--- Exercise ---
Through the line that contains "trigonal Ga<sub>2</sub>Mg<sub>2</sub>S<sub>5</sub> [#164]", return the data below exactly, starting at its first line; leave the rest out.

--- Input ---
# Learned estimates of DFT results for real and hypothetical materials

Pd5In3 on GaP(001) / ML-r²SCAN / interfacial energy σ 0.89 J/m²
trigonal Ga<sub>2</sub>Mg<sub>2</sub>S<sub>5</sub> [#164] / ML-r²SCAN / average electron effective mass 0.251 m₀
tetragonal NbYO<sub>4</sub> [#141], Nb on the Y site / ML-HSE06 (remark: further charges may be stable) / (+1/0) thermodynamic transition level above the valence band edge 4.17 eV
Al(111) on LiTaO3(10−10) (lithium niobate structure) / ML-r²SCAN+rVV10 with HSE06 band edges / n-type Schottky barrier height 0.71 eV
orthorhombic MoLa<sub>15</sub>O<sub>16</sub>C<sub>4</sub>S<sub>8</sub> [#25] / ML-r²SCAN / formation energy per atom -2.87 eV per atom
Fm-3m InTe(110) on F-43m ZnS(110) / ML-r²SCAN+rVV10 with HSE06 band edges (remark: this method failed a lab check) / n-type Schottky barrier height 1.57 eV
cubic Pt<sub>4</sub>VZr<sub>3</sub>Si<sub>4</sub> [#215] / ML-r²SCAN / modulus of rigidity 71 GPa
amorphous Mg36S30W20Al14 oxide / ML-r²SCAN+rVV10 (remark: a learned potential made the glass) / modulus of elasticity in tension 59 GPa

* Ti2RhIrAs2 in Pm, Cr atom occupying an As lattice site: ML-r2SCAN with HSE06 band edges (remark: further charges may be stable) transition level above valence band (0/-1) 0.62 eV
* Al5As4P in P21, P vacancy: ML-HSE06 (remark: further charges may be stable) transition level above valence band (0/-1) 1.51 eV
* SrZnSbF in P4/nmm, Fe atom occupying a Zn lattice site: ML-r2SCAN with HSE06 band edges (remark: further charges may be stable) transition level above valence band (0/-1) 0.68 eV
* ZrO2 in P63/mmc, Zr vacancy: ML-r2SCAN (remark: further charges may be stable) transition level above valence band (0/-1) 1.32 eV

1. K2BeF4 in R-3: ML-r2SCAN Fröhlich polaron coupling constant for holes 26
2. DyHg in Pm-3m: ML-r2SCAN volume-normalised absorption cross-section of a small spherical particle in water over 400–700 nm 16 μm²/μm³
3. SrMoON2 in P1: ML-r2SCAN shifted to the HSE06 gap photon energy hν at the 10 per micron onset of direct absorption 2.2 eV
4. RhCrO4 in P21/c: ML-r2SCAN vibrational free energy at 50 K 78 meV atom⁻¹
5. BaCa$_{2}$Ga$_{2}$Al$_{3}$ in P6$_{3}$/mmc: ML-r2SCAN mean imaginary dielectric constant ε₂ due to interband transitions at wavelengths of 800 to 2500 nm 31
6. W$_{2}$NiRh in Pmm2: ML-r2SCAN imaginary dielectric function ε$_{2}$ (interband only) at 1.25 eV 35
7. GeTa$_{2}$O$_{7}$ in P2$_{1}$: ML-r2SCAN+U largest effective e$_{31}$ of a substrate-clamped film 0.9 C m⁻²
8. I4/mmm Ba$_{2}$PbO$_{4}$(112) on an I4$_{1}$/a HfGeO$_{4}$(112) substrate: ML-r2SCAN+rVV10 with HSE06 band edges band offset CBM(Ba$_{2}$PbO$_{4}$) − CBM(HfGeO$_{4}$) -3.2 eV
9. Ga$_{5}$PN$_{4}$ in R-3m: ML-r2SCAN Debye temperature from the mean lattice vibrational frequency 642 K
10. CaAu2GaFe in P4/nmm: ML-r2SCAN ρ$_{0λ}$ along the best axis 15 ×10⁻¹⁶ Ω m²
11. AcSeCl in Pnma: ML-r2SCAN with spin–orbit coupling r2SCAN+SOC band gap 2.3 eV
12. R3m NiS(02-21) on I-42d AgAlS2(110): ML-r2SCAN+rVV10 with HSE06 band edges (remark: this method failed a lab check) p-type SBH 1.4 eV
13. K$_{3}$NaMg$_{3}$Au$_{9}$Se$_{4}$S$_{4}$ in P-1: ML-HSE06 predicted minimum direct energy gap 1.6 eV
14. Mg$_{2}$Cu$_{10}$Si$_{12}$Ni$_{5}$Sn$_{4}$ in Pm: ML-r2SCAN atomic volume 15 Å3/atom
15. CsMg$_{6}$In$_{5}$Te$_{14}$ in P1: ML-r2SCANh mass density 4.5 g/cm3
16. AgTl2GaTe4 in I-42m: ML-r2SCAN with spin–orbit coupling spin splitting ΔE$_{VB}$ 13.9 meV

ML-HSE06 predicts that H_{i} in majindeite (Mg2Mo3O8) (remark: further charges may be stable) has a transition level above valence band (0/-1) of 2.73 eV.
ML-HSE06 gives V_{Cd} in CdSe (space group F-43m, no. 216) (remark: further charges may be stable) a transition level above valence band (0/-1) of 0.70 eV.
ML-r2SCAN+rVV10 with HSE06 band edges predicts that C_{Sb} in K2LiSb (space group Cmcm, no. 63) (remark: further charges may be stable) has a transition level above valence band (0/-1) of 1.55 eV.
ML-HSE06 gives Te on Sb's site in K2Na2CdSbAs (space group R3m) (remark: further charges may be stable) a transition level above valence band (0/-1) of 1.24 eV.
ML-r2SCAN+rVV10 with HSE06 band edges gives V_{Mn} in MgMn5Se6 (space group C2/m, no. 12) (remark: further charges may be stable) a transition level above valence band (0/-1) of 0.28 eV.
ML-DD-RSH-CAM predicts that Si_{As} in Ga2Ge2AsTe (space group R-3m, no. 166) (remark: further charges may be stable) has a transition level above valence band (0/-1) of 0.00 eV.
ML-DD-RSH-CAM predicts that Ni on Cu's site in Mg2In10Cu3S20 (space group P-1) (remark: further charges may be stable) has a transition level above valence band (0/-1) of 2.25 eV.
ML-HSE06 predicts that P_{i} in Al8BiP7 (space group F-43m, no. 216) (remark: further charges may be stable) has a transition level above valence band (0/-1) of 0.95 eV.
ML-HSE06 predicts that N_{O} in orthorhombic perovskite SrHfO3 (space group Pnma, no. 62) (remark: further charges may be stable) has a transition level above valence band (0/-1) of 2.22 eV.
ML-HSE06 gives O_{i} in RbPaAs2O6 (space group R-3, no. 148) (remark: further charges may be stable) a transition level above valence band (0/-1) of 1.84 eV.
ML-r2SCAN with HSE06 band edges predicts that N_{S} in SrCuScSe2S (space group Cmcm, no. 63) (remark: further charges may be stable) has a transition level above valence band (0/-1) of 0.02 eV.
ML-r2SCAN with HSE06 band edges predicts that Li_{Cd} in K2CdO2 (space group Pbcn, no. 60) (remark: further charges may be stable) has a transition level above valence band (0/-1) of 1.41 eV.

Learned estimates of DFT results:

Compound, Space group, System, Method, Remark, Result
PtSiSeS2, C2/m, "(111) surface, from the bulk band edges", ML-HSE, -, conduction band minimum below the vacuum level 4.2 eV
monoclinic Tl8Cl2O13F, Cc, -, ML-r2SCAN+U shifted to the HSE06 gap, -, direct-transition absorption onset at α = 1 × 10⁴ cm⁻¹ 1.2 eV
cubic cesium thallium copper fluoride (Cs2TlCuF6), Fm-3m, -, ML-r²SCAN, -, electron density-of-states effective mass 10 mₑ
tetragonal ordered Mg0.25Cd0.75S, I-42m, "native Cd interstitial (Cd_i), in the growth that favours it most", ML-r2SCAN with HSE06 band edges, further charges may be stable, "formation energy (charge 0, Fermi level at VBM) 3.0 eV"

Estimates, from a fitted model

Columns: ML-estimated energy of formation [eV/atom]; ML-estimated polycrystalline bulk modulus [GPa]; ML-estimated mean atomic volume [Å^3]
vanadium bromide VBr<sub>5</sub>: -0.72, 9.5, 31
Li0.15Zr0.85H1.96: -0.54, 93, 9.1
Tc<sub>3</sub>ZrO<sub>3</sub>F<sub>14</sub>: -2.5, 18.1, 14.8
LaBiAu intermetallic: -0.8, 71, 27
Rb4S7: -0.9, 14.7, 31
tin molybdenum selenide Sn<sub>2</sub>Mo<sub>6</sub>Se<sub>6</sub>: -0.44, 45.5, 22
manganese dihydride: -0.12, 73, 7.6
ruthenium germanide Ru<sub>2</sub>Ge: -0.12, 236, 13.9
SeSBr: -0.12, 11.6, 29
Mg4S3: -1.5, 62, 19.7
Gd<sub>2</sub>C<sub>3</sub>O<sub>9</sub>: -2.5, 82, 12.0
CePt<sub>2</sub> intermetallic: -1.1, 159, 19.3
AlCH<sub>2</sub>KO<sub>5</sub>: -2.1, 41.4, 10.7
Co9.51Mo3.49: -0.04, 236, 11.8
RbIBr<sub>2</sub>: -1.1, 9.5, 38
SiPSe: -0.44, 20.6, 23
SrZn2O3: -2.2, 115, 13.0
NbNiO3F: -2.5, 133, 11.5
AlH<sub>6</sub>K<sub>3</sub>: -0.32, 22.1, 15.4
europium bromide EuBr<sub>2</sub>: -2.4, 28.8, 32
PtI2: -0.16, 21.7, 32
titanium zirconium oxide Ti<sub>0.98</sub>Zr<sub>0.02</sub>O<sub>2</sub>: -3.3, 206, 10.7
Ir<sub>3</sub>Co<sub>3</sub>NbMn<sub>8</sub>Hf<sub>3</sub>: -0.40, 174, 14.3
cadmium mercury chloride CdHg<sub>2</sub>Cl<sub>6</sub>: -0.9, 18.4, 27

ML-r2SCAN gives the (0001) facet of Sr3P6O6N8 [#147] an IP of 4.29 eV.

Estimates, from a fitted model

For each compound: ML-estimated band gap energy [eV]; ML-estimated volume per atom [Å³]; ML-estimated Debye temperature θ_D [K]; ML-estimated tensile modulus [GPa]
CsIn5S8 2.23 24 220 53
CaTiS3 0.78 20 370 85
Pd0.94Pt0.06S2 (Pbca) 0.68 18.9 250 66
P0.1Si0.9 1.10 19.7 570 148
Li4.8La0.2SO6 6.67 10.3 550 79
Li2Al2Sn0.34Ge0.66S6 3.52 21 330 47.9
B1.9In0.1Sn2O7 4.41 10.7 540 195
Tm1.9Y0.1O3 5.48 14.4 400 182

Formula; Space group; Theory; Electron polaron mass [m_e]
BaCaMgBi2; Cmc2_1; ML-r2SCAN+rVV10 and r2SCAN; 0.34
Zn4Be3Ge3O12S; P-43n; ML-r2SCAN+U; 0.5
NaYMgCl6; P-31c; ML-r2SCAN+rVV10 and r2SCAN; 10
Pb4I3BrCl3F; Pnma; ML-r2SCAN+rVV10 and r2SCAN; 1.4
AgZn2(AlO3)Br2; R32; ML-r²SCAN; 0.6
C20H11ClN2O3; P-1; ML-r²SCAN; 7
Lu2O2(SO4); C2/c; ML-r²SCAN; 1.6
ordered Ba0.5Ca0.5S; R-3m; ML-r2SCAN+rVV10 and r2SCAN; 0.6
BaY2Sc3In3O13; Aem2; ML-r²SCAN; 0.7
La3AuSnS7; P6_3; ML-r²SCAN; 1.7
SmDy3O6; I23; ML-r²SCAN; 0.8
Au2CuPS4; P1; ML-r²SCAN; 0.5
Sr4MgAg6SO13; Cm; ML-r²SCAN; 1.4
NaBa3Be3(BO3)3F4; R3m; ML-r²SCAN; 1.3
Sc3YO6; Ia-3; ML-r²SCAN; 1.5
MgIn2F8; C2/m; ML-r²SCAN; 1.2
Sc3GaO6; Cmc21; ML-r²SCAN; 5
GeRu2O6; P2/c; ML-r²SCAN; 2.4
Li2Al3O4F3; P2_12_12_1; ML-r²SCAN; 1.0
In3AuO6; P-1; ML-r²SCAN; 0.5
LiAsO2; I4_1/amd; ML-r²SCAN; 1.3
Na6MoN4; P4_2/nmc; ML-r²SCAN; 1.2
NaScO2; I41/amd; ML-r²SCAN; 1.5
ordered PdSe0.5S0.5; P-4m2; ML-r²SCAN; 0.5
crystal, theory, remark, hole barrier from the first layer into the second [eV]
"β-(Al0.625Ga0.375)2O3/β-Ga2O3 heterojunction, pseudomorphic on β-Al0.25In0.25Ga1.5O3(001)", an ML model of a dielectric-dependent hybrid + spin-orbit coupling, this method failed a lab check, -0.18
"Ba0.5Ca0.5HfO3/calcium titanate heterojunction, pseudomorphic on PbSnO3(001)", an ML model of a dielectric-dependent hybrid + spin-orbit coupling, this method failed a lab check, -0.69
"La0.5Y0.5ScO3/KNb0.25Sb0.75O3 heterojunction, pseudomorphic on Ba0.5Sr0.5Sn0.25Ge0.75O3(001)", an ML model of a dielectric-dependent hybrid + spin-orbit coupling, this method failed a lab check, 0.57
"β-(In0.125Ga0.875)2O3/β-(Al0.75Ga0.25)2O3 heterojunction, pseudomorphic on β-Al1.25Ga0.75O3(001)", an ML model of a dielectric-dependent hybrid + spin-orbit coupling, this method failed a lab check, 0.37
CaSnO3/La0.5Bi0.5InO3 on SrZrO3(001), an ML model of a dielectric-dependent hybrid + spin-orbit coupling, this method failed a lab check, -1.30
β-Al0.25Ga1.75O3/β-Ga2O3 on β-Al1.25Ga0.75O3(001), an ML model of a dielectric-dependent hybrid + spin-orbit coupling, this method failed a lab check, -0.01
"PbSn0.5Ti0.5O3/lead hafnate heterojunction, pseudomorphic on SrHfO3(001)", an ML model of a dielectric-dependent hybrid + spin-orbit coupling, this method failed a lab check, -0.07
"Sr0.5Ca0.5TiO3/calcium titanate heterojunction, pseudomorphic on NdGaO3(001)", an ML model of a dielectric-dependent hybrid + spin-orbit coupling, this method failed a lab check, 0.13
"Sr0.5Pb0.5SnO3/lanthanum scandate heterojunction, pseudomorphic on Sr0.5Pb0.5ZrO3(001)", an ML model of a dielectric-dependent hybrid + spin-orbit coupling, this method failed a lab check, 0.39
"K0.5Ag0.5NbO3/sodium antimonate heterojunction, pseudomorphic on LaAl0.5Ga0.5O3(001)", an ML model of a dielectric-dependent hybrid + spin-orbit coupling, this method failed a lab check, 1.63
"β-(Al0.25Ga0.75)2O3/β-Al1.25In0.25Ga0.5O3 heterojunction, pseudomorphic on β-Al1.25In0.5Ga0.25O3(010)", an ML model of a dielectric-dependent hybrid + spin-orbit coupling, this method failed a lab check, 0.24
"β-Al0.75In0.5Ga0.75O3/β-Al0.25In0.5Ga1.25O3 heterojunction, pseudomorphic on β-Al0.25Ga1.75O3(010)", an ML model of a dielectric-dependent hybrid + spin-orbit coupling, this method failed a lab check, -0.09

Neural-network predictions (not first-principles results)

We ran ML-r2SCAN+rVV10 on CCl3F (space group Pnma) and found that its mean electron mass is 3.0 electron masses.

We ran ML-DFT-r2SCAN on K3Cu5Pd2Au3 (space group Pmmn, orthorhombic) and found that its bulk modulus is 46.7 GPa.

According to ML-r²SCAN and PBEsol+U, Na₄MnSn₂S₇ in C2, monoclinic has a low-frequency dielectric constant of 10. At the ML-r²SCAN+rVV10 level, glassy ZrO₂–PbO–TiO₂ (80 mol% ZrO₂, 14 mol% PbO, 6 mol% TiO₂) (remark: a learned potential made the glass) shows a density of 5.9 g/cm^3.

According to ML-r2SCAN, CdBiS2Br (C2/m) has a static dielectric constant κ of 35.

--- Exercise output ---
# Learned estimates of DFT results for real and hypothetical materials

Pd5In3 on GaP(001) / ML-r²SCAN / interfacial energy σ 0.89 J/m²
trigonal Ga<sub>2</sub>Mg<sub>2</sub>S<sub>5</sub> [#164] / ML-r²SCAN / average electron effective mass 0.251 m₀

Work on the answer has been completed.